▸ **Your objective**: Output all entries below exactly as they are given.

╭─ Input

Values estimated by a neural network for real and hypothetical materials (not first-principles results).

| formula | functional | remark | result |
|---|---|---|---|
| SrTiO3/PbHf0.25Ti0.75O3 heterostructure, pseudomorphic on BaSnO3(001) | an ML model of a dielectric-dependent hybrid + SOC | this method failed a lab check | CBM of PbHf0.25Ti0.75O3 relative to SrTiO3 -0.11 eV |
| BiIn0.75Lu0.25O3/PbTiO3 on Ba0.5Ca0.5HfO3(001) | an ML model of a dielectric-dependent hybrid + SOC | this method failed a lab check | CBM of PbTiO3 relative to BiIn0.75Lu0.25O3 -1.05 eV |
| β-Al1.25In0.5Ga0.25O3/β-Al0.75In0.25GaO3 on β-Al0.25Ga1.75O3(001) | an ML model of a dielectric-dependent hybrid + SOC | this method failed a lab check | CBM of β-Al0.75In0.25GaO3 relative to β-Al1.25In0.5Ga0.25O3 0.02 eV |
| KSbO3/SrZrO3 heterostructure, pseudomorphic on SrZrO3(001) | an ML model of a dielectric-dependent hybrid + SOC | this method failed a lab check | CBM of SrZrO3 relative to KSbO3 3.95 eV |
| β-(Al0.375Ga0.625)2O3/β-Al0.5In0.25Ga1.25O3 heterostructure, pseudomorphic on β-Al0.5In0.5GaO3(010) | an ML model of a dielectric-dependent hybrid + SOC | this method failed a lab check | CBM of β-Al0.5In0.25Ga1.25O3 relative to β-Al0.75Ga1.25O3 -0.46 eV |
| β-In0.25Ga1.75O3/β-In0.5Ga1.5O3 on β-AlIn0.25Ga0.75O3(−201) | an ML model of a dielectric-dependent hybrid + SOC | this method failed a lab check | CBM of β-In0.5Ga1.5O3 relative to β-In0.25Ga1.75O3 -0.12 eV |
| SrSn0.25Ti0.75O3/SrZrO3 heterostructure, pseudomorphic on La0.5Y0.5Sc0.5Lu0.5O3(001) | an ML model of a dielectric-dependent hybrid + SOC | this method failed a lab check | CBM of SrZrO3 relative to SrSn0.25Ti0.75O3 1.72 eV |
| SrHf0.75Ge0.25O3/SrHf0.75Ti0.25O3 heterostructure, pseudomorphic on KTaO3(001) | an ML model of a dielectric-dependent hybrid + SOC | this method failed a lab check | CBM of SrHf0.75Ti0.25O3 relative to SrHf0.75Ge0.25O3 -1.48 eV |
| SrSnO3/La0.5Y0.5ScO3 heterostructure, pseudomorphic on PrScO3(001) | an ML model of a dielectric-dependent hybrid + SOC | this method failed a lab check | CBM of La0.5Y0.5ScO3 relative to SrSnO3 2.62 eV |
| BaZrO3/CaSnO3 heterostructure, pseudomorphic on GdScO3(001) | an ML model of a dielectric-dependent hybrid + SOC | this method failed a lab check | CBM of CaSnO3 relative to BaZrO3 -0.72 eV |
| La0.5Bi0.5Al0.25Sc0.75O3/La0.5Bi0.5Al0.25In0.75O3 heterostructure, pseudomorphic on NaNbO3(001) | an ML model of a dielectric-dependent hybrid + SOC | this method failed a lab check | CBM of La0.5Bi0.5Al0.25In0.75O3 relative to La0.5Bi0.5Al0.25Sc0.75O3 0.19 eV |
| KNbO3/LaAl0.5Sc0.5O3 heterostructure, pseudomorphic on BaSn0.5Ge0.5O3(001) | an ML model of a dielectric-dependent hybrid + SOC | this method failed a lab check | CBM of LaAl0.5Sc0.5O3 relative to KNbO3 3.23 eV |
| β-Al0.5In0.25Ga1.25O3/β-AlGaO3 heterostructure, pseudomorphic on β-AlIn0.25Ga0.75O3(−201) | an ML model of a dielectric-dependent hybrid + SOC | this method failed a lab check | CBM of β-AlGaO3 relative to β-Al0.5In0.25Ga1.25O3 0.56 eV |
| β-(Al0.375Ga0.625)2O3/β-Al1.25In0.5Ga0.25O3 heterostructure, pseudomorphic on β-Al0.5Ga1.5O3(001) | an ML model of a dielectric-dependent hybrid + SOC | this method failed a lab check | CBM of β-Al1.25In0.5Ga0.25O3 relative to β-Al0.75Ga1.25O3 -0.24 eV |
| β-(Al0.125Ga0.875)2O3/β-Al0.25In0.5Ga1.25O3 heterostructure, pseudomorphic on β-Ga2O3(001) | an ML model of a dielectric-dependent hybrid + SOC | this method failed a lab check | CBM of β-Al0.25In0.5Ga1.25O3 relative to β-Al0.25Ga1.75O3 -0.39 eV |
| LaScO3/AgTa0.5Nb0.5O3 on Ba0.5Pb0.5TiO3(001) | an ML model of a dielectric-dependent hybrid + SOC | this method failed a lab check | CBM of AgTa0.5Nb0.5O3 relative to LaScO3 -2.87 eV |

╰─

▸ **Answer section**:
Values estimated by a neural network for real and hypothetical materials (not first-principles results).

| formula | functional | remark | result |
|---|---|---|---|
| SrTiO3/PbHf0.25Ti0.75O3 heterostructure, pseudomorphic on BaSnO3(001) | an ML model of a dielectric-dependent hybrid + SOC | this method failed a lab check | CBM of PbHf0.25Ti0.75O3 relative to SrTiO3 -0.11 eV |
| BiIn0.75Lu0.25O3/PbTiO3 on Ba0.5Ca0.5HfO3(001) | an ML model of a dielectric-dependent hybrid + SOC | this method failed a lab check | CBM of PbTiO3 relative to BiIn0.75Lu0.25O3 -1.05 eV |
| β-Al1.25In0.5Ga0.25O3/β-Al0.75In0.25GaO3 on β-Al0.25Ga1.75O3(001) | an ML model of a dielectric-dependent hybrid + SOC | this method failed a lab check | CBM of β-Al0.75In0.25GaO3 relative to β-Al1.25In0.5Ga0.25O3 0.02 eV |
| KSbO3/SrZrO3 heterostructure, pseudomorphic on SrZrO3(001) | an ML model of a dielectric-dependent hybrid + SOC | this method failed a lab check | CBM of SrZrO3 relative to KSbO3 3.95 eV |
| β-(Al0.375Ga0.625)2O3/β-Al0.5In0.25Ga1.25O3 heterostructure, pseudomorphic on β-Al0.5In0.5GaO3(010) | an ML model of a dielectric-dependent hybrid + SOC | this method failed a lab check | CBM of β-Al0.5In0.25Ga1.25O3 relative to β-Al0.75Ga1.25O3 -0.46 eV |
| β-In0.25Ga1.75O3/β-In0.5Ga1.5O3 on β-AlIn0.25Ga0.75O3(−201) | an ML model of a dielectric-dependent hybrid + SOC | this method failed a lab check | CBM of β-In0.5Ga1.5O3 relative to β-In0.25Ga1.75O3 -0.12 eV |
| SrSn0.25Ti0.75O3/SrZrO3 heterostructure, pseudomorphic on La0.5Y0.5Sc0.5Lu0.5O3(001) | an ML model of a dielectric-dependent hybrid + SOC | this method failed a lab check | CBM of SrZrO3 relative to SrSn0.25Ti0.75O3 1.72 eV |
| SrHf0.75Ge0.25O3/SrHf0.75Ti0.25O3 heterostructure, pseudomorphic on KTaO3(001) | an ML model of a dielectric-dependent hybrid + SOC | this method failed a lab check | CBM of SrHf0.75Ti0.25O3 relative to SrHf0.75Ge0.25O3 -1.48 eV |
| SrSnO3/La0.5Y0.5ScO3 heterostructure, pseudomorphic on PrScO3(001) | an ML model of a dielectric-dependent hybrid + SOC | this method failed a lab check | CBM of La0.5Y0.5ScO3 relative to SrSnO3 2.62 eV |
| BaZrO3/CaSnO3 heterostructure, pseudomorphic on GdScO3(001) | an ML model of a dielectric-dependent hybrid + SOC | this method failed a lab check | CBM of CaSnO3 relative to BaZrO3 -0.72 eV |
| La0.5Bi0.5Al0.25Sc0.75O3/La0.5Bi0.5Al0.25In0.75O3 heterostructure, pseudomorphic on NaNbO3(001) | an ML model of a dielectric-dependent hybrid + SOC | this method failed a lab check | CBM of La0.5Bi0.5Al0.25In0.75O3 relative to La0.5Bi0.5Al0.25Sc0.75O3 0.19 eV |
| KNbO3/LaAl0.5Sc0.5O3 heterostructure, pseudomorphic on BaSn0.5Ge0.5O3(001) | an ML model of a dielectric-dependent hybrid + SOC | this method failed a lab check | CBM of LaAl0.5Sc0.5O3 relative to KNbO3 3.23 eV |
| β-Al0.5In0.25Ga1.25O3/β-AlGaO3 heterostructure, pseudomorphic on β-AlIn0.25Ga0.75O3(−201) | an ML model of a dielectric-dependent hybrid + SOC | this method failed a lab check | CBM of β-AlGaO3 relative to β-Al0.5In0.25Ga1.25O3 0.56 eV |
| β-(Al0.375Ga0.625)2O3/β-Al1.25In0.5Ga0.25O3 heterostructure, pseudomorphic on β-Al0.5Ga1.5O3(001) | an ML model of a dielectric-dependent hybrid + SOC | this method failed a lab check | CBM of β-Al1.25In0.5Ga0.25O3 relative to β-Al0.75Ga1.25O3 -0.24 eV |
| β-(Al0.125Ga0.875)2O3/β-Al0.25In0.5Ga1.25O3 heterostructure, pseudomorphic on β-Ga2O3(001) | an ML model of a dielectric-dependent hybrid + SOC | this method failed a lab check | CBM of β-Al0.25In0.5Ga1.25O3 relative to β-Al0.25Ga1.75O3 -0.39 eV |
| LaScO3/AgTa0.5Nb0.5O3 on Ba0.5Pb0.5TiO3(001) | an ML model of a dielectric-dependent hybrid + SOC | this method failed a lab check | CBM of AgTa0.5Nb0.5O3 relative to LaScO3 -2.87 eV |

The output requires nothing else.